Assignment: Make an exact copy of all the data.

====== Listed records ======

Calculated properties

1. orthorhombic Ir4Cu3Pd in C222, #21: PET-OMat-S (machine-learned potential) formation energy from the elements 0.13 eV atom⁻¹
2. rhombohedral Y2Rh3Cu in R-3m, #166: r²SCAN formation energy from the elements -0.67 eV atom⁻¹
3. monoclinic HfTiVTa2C5 in Pm, #6: HSE formation energy from the elements -0.79 eV atom⁻¹
4. monoclinic ScAgF4 in P21/c, #14: HSE (remark: doubtful: it includes the strain energy of another functional's geometry) formation energy from the elements -3.15 eV atom⁻¹
5. orthorhombic Au3Sb2 in Pbam, #55: GGA-PBEsol formation energy from the elements 0.05 eV atom⁻¹
6. monoclinic BaLiBiTe3 in P21/m, #11: SOGGA formation energy from the elements -0.90 eV atom⁻¹
7. Zr2RuOsFe2Sn2 in P-42m: AM05 (remark: doubtful: it includes the strain energy of another functional's geometry) formation energy from the elements -0.35 eV atom⁻¹
8. orthorhombic ZrMo2B4 in Immm, #71: r2SCAN+D3(BJ)-ATM formation energy from the elements -0.70 eV atom⁻¹
9. monoclinic HfZr3S8 in Cm, #8: r2SCAN+D3(BJ) formation energy from the elements -1.87 eV atom⁻¹
10. monoclinic Bi3As5Se12 in Pm, #6: PET-OMAD-S (machine-learned potential) formation energy from the elements -0.18 eV atom⁻¹
11. Ta3V3FeIr in R3: AM05 (remark: doubtful: it includes the strain energy of another functional's geometry) formation energy from the elements -0.28 eV atom⁻¹
12. orthorhombic ZnP2 in Pna21, #33: GGA-PBEsol formation energy from the elements -0.24 eV atom⁻¹; vs observed: ZnP2 (phase not stated): formation enthalpy -0.3513 eV/atom (298 K, relative to white phosphorus)
13. tetragonal Cu2VSe4 in P-42m, #111: rev-vdW-DF2 formation energy from the elements -0.37 eV atom⁻¹
14. monoclinic Mg4Zr4Pd7Pt in Cm, #8: BEEF-vdW formation energy from the elements -0.65 eV atom⁻¹
15. monoclinic La2Rh2Zn in C2/c, #15: optB88-vdW (remark: doubtful: it includes the strain energy of another functional's geometry) formation energy from the elements -0.71 eV atom⁻¹
16. cubic Y2CuGa in Fm-3m, #225: GGA-PBEsol formation energy from the elements -0.43 eV atom⁻¹
17. monoclinic Pt2SnGeSe2 in P21, #4: GGA-PBEsol formation energy from the elements -0.58 eV atom⁻¹
18. SiSbTe2S in P1: r2SCAN+D3(BJ) formation energy from the elements -0.24 eV atom⁻¹
19. tetragonal Y3LuCu4C4 in I-42m, #121: PET-OMat-S (machine-learned potential) formation energy from the elements -0.23 eV atom⁻¹
20. hexagonal Y2Cu2Te in P-6m2, #187: TPSS formation energy from the elements -0.70 eV atom⁻¹
21. orthorhombic BaSrAl2 in Cmcm, #63: HSE (remark: doubtful: it includes the strain energy of another functional's geometry) formation energy from the elements -0.25 eV atom⁻¹
22. Sc3RhAl3Si2 in P-62m: SevenNet-l3i5 (machine-learned potential) formation energy from the elements -0.85 eV atom⁻¹
23. Cu4C4N4SeS3 in Cm: GGA-PBEsol formation energy from the elements 0.20 eV atom⁻¹
24. orthorhombic TaWMo2 in Immm, #71: HSE (remark: doubtful: it includes the strain energy of another functional's geometry) formation energy from the elements -0.11 eV atom⁻¹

======

Answer space:
Calculated properties

1. orthorhombic Ir4Cu3Pd in C222, #21: PET-OMat-S (machine-learned potential) formation energy from the elements 0.13 eV atom⁻¹
2. rhombohedral Y2Rh3Cu in R-3m, #166: r²SCAN formation energy from the elements -0.67 eV atom⁻¹
3. monoclinic HfTiVTa2C5 in Pm, #6: HSE formation energy from the elements -0.79 eV atom⁻¹
4. monoclinic ScAgF4 in P21/c, #14: HSE (remark: doubtful: it includes the strain energy of another functional's geometry) formation energy from the elements -3.15 eV atom⁻¹
5. orthorhombic Au3Sb2 in Pbam, #55: GGA-PBEsol formation energy from the elements 0.05 eV atom⁻¹
6. monoclinic BaLiBiTe3 in P21/m, #11: SOGGA formation energy from the elements -0.90 eV atom⁻¹
7. Zr2RuOsFe2Sn2 in P-42m: AM05 (remark: doubtful: it includes the strain energy of another functional's geometry) formation energy from the elements -0.35 eV atom⁻¹
8. orthorhombic ZrMo2B4 in Immm, #71: r2SCAN+D3(BJ)-ATM formation energy from the elements -0.70 eV atom⁻¹
9. monoclinic HfZr3S8 in Cm, #8: r2SCAN+D3(BJ) formation energy from the elements -1.87 eV atom⁻¹
10. monoclinic Bi3As5Se12 in Pm, #6: PET-OMAD-S (machine-learned potential) formation energy from the elements -0.18 eV atom⁻¹
11. Ta3V3FeIr in R3: AM05 (remark: doubtful: it includes the strain energy of another functional's geometry) formation energy from the elements -0.28 eV atom⁻¹
12. orthorhombic ZnP2 in Pna21, #33: GGA-PBEsol formation energy from the elements -0.24 eV atom⁻¹; vs observed: ZnP2 (phase not stated): formation enthalpy -0.3513 eV/atom (298 K, relative to white phosphorus)
13. tetragonal Cu2VSe4 in P-42m, #111: rev-vdW-DF2 formation energy from the elements -0.37 eV atom⁻¹
14. monoclinic Mg4Zr4Pd7Pt in Cm, #8: BEEF-vdW formation energy from the elements -0.65 eV atom⁻¹
15. monoclinic La2Rh2Zn in C2/c, #15: optB88-vdW (remark: doubtful: it includes the strain energy of another functional's geometry) formation energy from the elements -0.71 eV atom⁻¹
16. cubic Y2CuGa in Fm-3m, #225: GGA-PBEsol formation energy from the elements -0.43 eV atom⁻¹
17. monoclinic Pt2SnGeSe2 in P21, #4: GGA-PBEsol formation energy from the elements -0.58 eV atom⁻¹
18. SiSbTe2S in P1: r2SCAN+D3(BJ) formation energy from the elements -0.24 eV atom⁻¹
19. tetragonal Y3LuCu4C4 in I-42m, #121: PET-OMat-S (machine-learned potential) formation energy from the elements -0.23 eV atom⁻¹
20. hexagonal Y2Cu2Te in P-6m2, #187: TPSS formation energy from the elements -0.70 eV atom⁻¹
21. orthorhombic BaSrAl2 in Cmcm, #63: HSE (remark: doubtful: it includes the strain energy of another functional's geometry) formation energy from the elements -0.25 eV atom⁻¹
22. Sc3RhAl3Si2 in P-62m: SevenNet-l3i5 (machine-learned potential) formation energy from the elements -0.85 eV atom⁻¹
23. Cu4C4N4SeS3 in Cm: GGA-PBEsol formation energy from the elements 0.20 eV atom⁻¹
24. orthorhombic TaWMo2 in Immm, #71: HSE (remark: doubtful: it includes the strain energy of another functional's geometry) formation energy from the elements -0.11 eV atom⁻¹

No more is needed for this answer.